■ WORK INSTRUCTIONS: Scan the entries that follow for the word "functional", then report every line in which it appears.

BEGIN DATA FOR THIS EXERCISE

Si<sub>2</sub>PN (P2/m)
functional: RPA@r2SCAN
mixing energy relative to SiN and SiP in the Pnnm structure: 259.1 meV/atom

END DATA FOR THIS EXERCISE
BEGIN DATA FOR THIS EXERCISE

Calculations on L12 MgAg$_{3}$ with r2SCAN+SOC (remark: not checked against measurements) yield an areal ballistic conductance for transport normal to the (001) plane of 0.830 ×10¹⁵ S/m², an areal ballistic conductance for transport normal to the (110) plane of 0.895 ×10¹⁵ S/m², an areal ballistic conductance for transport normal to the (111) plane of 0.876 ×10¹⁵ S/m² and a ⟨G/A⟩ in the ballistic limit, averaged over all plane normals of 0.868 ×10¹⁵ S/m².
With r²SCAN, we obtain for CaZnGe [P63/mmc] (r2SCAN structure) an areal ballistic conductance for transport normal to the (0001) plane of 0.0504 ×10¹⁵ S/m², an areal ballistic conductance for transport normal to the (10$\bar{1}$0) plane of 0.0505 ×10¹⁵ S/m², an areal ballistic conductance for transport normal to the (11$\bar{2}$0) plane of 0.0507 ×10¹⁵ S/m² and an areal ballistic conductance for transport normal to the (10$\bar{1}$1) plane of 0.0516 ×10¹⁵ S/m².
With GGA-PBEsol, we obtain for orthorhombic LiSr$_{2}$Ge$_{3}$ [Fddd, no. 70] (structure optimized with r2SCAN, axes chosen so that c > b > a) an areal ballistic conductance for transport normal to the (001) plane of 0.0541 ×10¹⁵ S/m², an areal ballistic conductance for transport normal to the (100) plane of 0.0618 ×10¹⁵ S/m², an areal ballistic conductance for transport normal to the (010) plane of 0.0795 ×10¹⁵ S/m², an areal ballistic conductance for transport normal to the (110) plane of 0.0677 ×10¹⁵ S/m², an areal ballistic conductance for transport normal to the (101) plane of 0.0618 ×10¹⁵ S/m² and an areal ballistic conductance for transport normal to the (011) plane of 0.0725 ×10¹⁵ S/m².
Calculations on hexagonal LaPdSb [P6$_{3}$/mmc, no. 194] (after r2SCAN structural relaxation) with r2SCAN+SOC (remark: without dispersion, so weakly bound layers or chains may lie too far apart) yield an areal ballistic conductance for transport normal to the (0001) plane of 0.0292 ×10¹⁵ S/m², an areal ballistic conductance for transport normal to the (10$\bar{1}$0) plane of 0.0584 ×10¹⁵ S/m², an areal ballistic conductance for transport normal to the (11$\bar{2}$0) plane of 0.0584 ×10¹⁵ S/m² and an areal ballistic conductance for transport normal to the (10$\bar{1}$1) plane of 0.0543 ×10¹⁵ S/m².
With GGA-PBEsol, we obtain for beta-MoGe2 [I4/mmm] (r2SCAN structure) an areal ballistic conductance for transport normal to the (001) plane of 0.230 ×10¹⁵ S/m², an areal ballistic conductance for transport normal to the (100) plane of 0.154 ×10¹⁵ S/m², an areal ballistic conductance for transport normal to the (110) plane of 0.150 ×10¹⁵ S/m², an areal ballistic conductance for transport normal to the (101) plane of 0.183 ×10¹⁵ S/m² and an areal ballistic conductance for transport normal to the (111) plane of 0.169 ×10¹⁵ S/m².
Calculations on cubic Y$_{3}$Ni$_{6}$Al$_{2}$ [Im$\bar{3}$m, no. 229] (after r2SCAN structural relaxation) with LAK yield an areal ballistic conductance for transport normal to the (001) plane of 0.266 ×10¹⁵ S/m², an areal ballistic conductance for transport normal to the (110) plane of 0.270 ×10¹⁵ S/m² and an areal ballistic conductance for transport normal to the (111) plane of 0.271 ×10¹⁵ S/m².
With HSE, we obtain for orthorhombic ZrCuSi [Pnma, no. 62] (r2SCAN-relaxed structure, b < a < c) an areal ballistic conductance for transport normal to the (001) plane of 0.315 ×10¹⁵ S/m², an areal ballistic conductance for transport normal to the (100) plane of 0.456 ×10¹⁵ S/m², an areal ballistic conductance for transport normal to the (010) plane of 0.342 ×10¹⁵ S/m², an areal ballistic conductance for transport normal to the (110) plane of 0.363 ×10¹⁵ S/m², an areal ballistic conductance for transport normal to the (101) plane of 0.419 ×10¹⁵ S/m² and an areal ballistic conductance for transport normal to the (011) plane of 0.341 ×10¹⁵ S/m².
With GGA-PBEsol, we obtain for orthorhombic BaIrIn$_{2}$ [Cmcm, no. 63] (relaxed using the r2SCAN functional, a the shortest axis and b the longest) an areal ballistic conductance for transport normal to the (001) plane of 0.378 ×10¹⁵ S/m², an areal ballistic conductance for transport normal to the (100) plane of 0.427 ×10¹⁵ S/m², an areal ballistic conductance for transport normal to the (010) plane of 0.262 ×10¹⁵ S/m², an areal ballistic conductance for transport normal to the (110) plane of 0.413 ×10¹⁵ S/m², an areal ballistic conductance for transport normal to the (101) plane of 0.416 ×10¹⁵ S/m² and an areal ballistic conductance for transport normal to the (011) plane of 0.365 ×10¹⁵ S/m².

END DATA FOR THIS EXERCISE
BEGIN DATA FOR THIS EXERCISE

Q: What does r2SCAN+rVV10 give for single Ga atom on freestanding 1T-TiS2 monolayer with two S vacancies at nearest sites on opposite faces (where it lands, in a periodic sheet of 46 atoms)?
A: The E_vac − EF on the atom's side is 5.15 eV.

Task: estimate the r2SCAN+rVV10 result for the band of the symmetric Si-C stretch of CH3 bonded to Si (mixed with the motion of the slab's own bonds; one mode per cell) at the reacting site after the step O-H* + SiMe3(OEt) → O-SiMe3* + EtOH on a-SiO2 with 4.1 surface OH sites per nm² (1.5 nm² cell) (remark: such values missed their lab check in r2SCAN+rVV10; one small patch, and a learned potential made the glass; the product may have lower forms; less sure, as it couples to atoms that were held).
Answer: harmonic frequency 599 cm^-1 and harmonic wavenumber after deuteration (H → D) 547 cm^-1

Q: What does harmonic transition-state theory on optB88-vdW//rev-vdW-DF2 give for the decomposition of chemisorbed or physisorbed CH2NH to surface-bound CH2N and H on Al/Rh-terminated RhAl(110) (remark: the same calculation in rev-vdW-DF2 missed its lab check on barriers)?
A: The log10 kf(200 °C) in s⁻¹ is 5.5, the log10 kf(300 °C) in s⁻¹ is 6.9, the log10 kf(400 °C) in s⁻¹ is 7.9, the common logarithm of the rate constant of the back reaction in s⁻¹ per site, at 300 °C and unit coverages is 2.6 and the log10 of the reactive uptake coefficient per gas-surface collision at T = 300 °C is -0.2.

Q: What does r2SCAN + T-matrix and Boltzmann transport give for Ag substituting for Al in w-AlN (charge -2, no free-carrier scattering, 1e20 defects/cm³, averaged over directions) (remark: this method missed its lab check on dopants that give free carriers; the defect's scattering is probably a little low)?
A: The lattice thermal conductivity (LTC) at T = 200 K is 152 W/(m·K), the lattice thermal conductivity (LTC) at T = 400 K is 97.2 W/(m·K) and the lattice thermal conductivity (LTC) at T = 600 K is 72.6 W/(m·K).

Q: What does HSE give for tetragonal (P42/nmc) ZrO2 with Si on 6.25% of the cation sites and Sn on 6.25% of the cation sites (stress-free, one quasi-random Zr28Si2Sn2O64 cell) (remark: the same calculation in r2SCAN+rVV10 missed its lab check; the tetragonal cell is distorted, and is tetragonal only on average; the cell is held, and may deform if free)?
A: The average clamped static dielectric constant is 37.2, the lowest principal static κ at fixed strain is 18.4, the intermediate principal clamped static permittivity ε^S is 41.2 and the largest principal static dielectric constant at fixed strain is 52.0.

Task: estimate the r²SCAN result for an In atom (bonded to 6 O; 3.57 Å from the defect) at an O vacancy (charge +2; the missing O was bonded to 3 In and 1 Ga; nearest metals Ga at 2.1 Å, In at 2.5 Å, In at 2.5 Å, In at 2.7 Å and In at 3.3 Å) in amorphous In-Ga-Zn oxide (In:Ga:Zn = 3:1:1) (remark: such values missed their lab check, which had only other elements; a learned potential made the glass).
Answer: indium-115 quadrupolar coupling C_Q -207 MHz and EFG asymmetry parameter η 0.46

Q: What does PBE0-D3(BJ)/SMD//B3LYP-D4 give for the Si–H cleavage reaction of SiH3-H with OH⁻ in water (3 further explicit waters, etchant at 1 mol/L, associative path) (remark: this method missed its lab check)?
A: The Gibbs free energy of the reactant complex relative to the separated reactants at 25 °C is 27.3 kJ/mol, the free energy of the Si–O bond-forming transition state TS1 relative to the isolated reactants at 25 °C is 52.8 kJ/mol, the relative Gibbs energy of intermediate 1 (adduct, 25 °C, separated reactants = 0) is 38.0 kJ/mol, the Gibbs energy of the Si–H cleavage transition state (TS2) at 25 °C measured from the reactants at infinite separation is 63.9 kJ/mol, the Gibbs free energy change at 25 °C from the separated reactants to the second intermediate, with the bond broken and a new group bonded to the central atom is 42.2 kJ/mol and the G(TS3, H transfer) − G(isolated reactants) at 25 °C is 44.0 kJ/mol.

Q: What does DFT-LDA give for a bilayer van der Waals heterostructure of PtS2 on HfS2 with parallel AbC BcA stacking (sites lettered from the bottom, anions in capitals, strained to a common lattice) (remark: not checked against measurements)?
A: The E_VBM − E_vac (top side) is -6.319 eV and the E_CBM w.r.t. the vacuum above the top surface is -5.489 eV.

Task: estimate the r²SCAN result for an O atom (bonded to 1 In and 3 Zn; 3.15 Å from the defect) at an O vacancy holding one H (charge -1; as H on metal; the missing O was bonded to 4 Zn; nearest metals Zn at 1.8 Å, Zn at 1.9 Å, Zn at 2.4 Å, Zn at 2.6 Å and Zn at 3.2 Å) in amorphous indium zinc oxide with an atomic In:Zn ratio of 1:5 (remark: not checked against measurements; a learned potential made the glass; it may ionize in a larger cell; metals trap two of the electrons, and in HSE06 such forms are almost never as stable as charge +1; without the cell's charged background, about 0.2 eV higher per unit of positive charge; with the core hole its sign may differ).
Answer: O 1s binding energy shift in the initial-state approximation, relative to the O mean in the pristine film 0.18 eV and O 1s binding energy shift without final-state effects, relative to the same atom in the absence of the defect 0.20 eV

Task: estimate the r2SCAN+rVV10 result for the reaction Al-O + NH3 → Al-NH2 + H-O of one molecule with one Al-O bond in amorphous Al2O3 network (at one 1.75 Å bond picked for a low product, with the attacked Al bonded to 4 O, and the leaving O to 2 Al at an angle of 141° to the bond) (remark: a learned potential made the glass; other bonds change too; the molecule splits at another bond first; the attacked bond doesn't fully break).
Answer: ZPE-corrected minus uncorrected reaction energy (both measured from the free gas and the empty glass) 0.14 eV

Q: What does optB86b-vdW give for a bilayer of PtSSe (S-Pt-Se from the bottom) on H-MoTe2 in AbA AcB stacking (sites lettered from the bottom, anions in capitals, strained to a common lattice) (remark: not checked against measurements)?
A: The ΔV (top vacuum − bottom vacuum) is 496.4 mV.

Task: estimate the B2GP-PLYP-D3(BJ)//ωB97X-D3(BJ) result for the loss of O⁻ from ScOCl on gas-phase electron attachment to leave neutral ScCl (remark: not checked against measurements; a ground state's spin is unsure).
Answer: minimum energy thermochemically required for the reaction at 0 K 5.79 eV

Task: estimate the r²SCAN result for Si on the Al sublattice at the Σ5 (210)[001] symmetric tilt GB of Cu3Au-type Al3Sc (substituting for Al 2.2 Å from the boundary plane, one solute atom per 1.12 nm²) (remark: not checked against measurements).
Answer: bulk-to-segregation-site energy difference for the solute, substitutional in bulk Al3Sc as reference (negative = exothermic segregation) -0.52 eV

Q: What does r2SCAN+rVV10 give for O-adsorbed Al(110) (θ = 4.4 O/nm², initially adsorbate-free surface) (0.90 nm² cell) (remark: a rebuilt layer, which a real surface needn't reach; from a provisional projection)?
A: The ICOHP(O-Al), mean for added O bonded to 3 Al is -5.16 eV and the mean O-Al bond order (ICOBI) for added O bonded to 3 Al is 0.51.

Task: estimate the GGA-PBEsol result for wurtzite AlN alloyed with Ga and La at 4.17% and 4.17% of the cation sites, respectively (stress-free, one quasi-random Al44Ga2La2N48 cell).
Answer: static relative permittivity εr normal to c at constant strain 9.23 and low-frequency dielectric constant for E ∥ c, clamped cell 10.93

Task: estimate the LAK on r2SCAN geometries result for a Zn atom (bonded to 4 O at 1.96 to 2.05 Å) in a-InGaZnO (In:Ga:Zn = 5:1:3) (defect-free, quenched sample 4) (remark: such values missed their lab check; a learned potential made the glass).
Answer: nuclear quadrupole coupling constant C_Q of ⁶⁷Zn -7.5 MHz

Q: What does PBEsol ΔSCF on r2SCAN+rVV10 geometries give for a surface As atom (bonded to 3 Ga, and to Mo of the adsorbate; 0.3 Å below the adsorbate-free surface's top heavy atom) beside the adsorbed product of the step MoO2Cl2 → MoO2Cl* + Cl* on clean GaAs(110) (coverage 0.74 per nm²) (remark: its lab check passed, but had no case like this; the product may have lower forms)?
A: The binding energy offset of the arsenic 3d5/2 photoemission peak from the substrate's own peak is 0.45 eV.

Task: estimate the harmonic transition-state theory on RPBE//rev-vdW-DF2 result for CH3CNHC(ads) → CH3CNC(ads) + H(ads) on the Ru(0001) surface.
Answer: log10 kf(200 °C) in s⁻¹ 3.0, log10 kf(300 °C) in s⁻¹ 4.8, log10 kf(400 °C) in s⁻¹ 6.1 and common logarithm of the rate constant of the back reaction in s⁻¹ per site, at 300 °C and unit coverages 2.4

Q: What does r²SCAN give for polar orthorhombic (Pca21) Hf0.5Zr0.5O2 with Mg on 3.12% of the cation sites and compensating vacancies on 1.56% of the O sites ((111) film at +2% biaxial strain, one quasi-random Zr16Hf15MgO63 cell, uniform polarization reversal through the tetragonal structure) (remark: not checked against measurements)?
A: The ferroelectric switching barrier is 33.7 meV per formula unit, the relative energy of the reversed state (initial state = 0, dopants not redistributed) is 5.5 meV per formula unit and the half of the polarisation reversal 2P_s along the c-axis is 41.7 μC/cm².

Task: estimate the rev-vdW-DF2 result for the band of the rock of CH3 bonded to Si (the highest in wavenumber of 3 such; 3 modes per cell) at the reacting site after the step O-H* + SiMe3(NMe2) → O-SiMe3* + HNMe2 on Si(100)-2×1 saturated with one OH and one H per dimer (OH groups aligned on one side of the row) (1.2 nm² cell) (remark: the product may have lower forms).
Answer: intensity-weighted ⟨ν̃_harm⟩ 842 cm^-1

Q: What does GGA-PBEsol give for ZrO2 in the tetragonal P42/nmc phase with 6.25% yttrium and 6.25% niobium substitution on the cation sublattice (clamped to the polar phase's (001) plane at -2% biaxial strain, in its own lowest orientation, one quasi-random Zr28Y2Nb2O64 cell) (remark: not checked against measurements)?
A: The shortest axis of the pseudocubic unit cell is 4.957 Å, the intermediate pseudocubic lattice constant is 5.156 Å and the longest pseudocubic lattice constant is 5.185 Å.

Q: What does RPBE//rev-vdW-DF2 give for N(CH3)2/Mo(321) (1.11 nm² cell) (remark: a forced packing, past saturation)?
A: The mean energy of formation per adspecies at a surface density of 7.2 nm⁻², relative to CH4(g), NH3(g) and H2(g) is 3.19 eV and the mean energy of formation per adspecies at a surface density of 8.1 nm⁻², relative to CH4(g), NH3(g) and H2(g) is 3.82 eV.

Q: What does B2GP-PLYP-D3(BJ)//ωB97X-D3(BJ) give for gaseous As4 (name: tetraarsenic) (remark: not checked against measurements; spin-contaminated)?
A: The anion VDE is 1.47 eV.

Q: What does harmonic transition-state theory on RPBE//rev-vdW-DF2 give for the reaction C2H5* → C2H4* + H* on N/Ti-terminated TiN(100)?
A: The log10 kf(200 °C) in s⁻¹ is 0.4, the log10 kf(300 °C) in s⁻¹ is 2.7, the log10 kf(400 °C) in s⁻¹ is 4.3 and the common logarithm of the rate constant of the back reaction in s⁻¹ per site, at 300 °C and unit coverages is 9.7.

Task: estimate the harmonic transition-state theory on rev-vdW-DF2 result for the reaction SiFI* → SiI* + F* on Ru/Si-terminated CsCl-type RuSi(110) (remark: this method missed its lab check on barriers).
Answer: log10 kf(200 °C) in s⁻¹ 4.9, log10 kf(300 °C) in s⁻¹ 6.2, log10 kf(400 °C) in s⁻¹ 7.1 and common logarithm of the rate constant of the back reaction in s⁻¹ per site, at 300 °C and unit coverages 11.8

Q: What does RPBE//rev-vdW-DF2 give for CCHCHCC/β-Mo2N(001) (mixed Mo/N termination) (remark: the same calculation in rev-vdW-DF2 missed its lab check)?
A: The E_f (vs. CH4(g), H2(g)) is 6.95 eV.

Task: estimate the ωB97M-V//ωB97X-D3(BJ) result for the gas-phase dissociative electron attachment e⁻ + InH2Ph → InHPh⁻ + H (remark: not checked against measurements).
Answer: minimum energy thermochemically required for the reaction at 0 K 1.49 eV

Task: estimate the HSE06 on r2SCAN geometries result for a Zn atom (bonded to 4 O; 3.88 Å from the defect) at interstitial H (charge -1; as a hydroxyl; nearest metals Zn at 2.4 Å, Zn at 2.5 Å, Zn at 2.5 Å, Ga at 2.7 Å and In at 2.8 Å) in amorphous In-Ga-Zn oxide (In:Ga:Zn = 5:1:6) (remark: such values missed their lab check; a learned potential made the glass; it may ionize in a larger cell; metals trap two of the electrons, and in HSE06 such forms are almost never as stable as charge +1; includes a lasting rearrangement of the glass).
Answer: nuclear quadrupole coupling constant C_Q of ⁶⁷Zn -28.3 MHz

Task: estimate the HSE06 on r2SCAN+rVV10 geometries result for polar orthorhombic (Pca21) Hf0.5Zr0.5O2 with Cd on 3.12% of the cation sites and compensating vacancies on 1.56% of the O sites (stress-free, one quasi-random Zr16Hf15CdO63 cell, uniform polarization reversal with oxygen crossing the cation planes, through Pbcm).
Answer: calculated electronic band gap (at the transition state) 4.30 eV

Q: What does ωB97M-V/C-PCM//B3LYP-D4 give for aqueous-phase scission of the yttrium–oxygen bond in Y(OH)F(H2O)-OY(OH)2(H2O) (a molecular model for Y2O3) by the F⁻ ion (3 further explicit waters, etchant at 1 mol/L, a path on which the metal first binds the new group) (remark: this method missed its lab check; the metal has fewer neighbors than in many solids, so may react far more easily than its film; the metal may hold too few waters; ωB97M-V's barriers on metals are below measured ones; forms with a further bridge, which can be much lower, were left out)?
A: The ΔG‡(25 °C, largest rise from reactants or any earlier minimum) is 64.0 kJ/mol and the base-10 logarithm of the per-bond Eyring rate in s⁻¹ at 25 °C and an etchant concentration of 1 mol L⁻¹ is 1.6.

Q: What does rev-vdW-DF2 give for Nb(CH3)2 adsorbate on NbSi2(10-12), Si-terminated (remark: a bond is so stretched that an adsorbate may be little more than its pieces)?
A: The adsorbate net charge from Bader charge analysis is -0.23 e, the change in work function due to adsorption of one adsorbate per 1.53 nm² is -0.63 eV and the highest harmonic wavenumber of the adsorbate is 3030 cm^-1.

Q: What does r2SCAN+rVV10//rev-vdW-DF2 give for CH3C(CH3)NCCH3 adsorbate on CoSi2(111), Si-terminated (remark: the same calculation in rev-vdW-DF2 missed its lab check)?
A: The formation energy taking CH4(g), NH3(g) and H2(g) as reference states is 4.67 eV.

END DATA FOR THIS EXERCISE

■ SOLUTION TO THIS TASK:
functional: RPA@r2SCAN
With GGA-PBEsol, we obtain for orthorhombic BaIrIn$_{2}$ [Cmcm, no. 63] (relaxed using the r2SCAN functional, a the shortest axis and b the longest) an areal ballistic conductance for transport normal to the (001) plane of 0.378 ×10¹⁵ S/m², an areal ballistic conductance for transport normal to the (100) plane of 0.427 ×10¹⁵ S/m², an areal ballistic conductance for transport normal to the (010) plane of 0.262 ×10¹⁵ S/m², an areal ballistic conductance for transport normal to the (110) plane of 0.413 ×10¹⁵ S/m², an areal ballistic conductance for transport normal to the (101) plane of 0.416 ×10¹⁵ S/m² and an areal ballistic conductance for transport normal to the (011) plane of 0.365 ×10¹⁵ S/m².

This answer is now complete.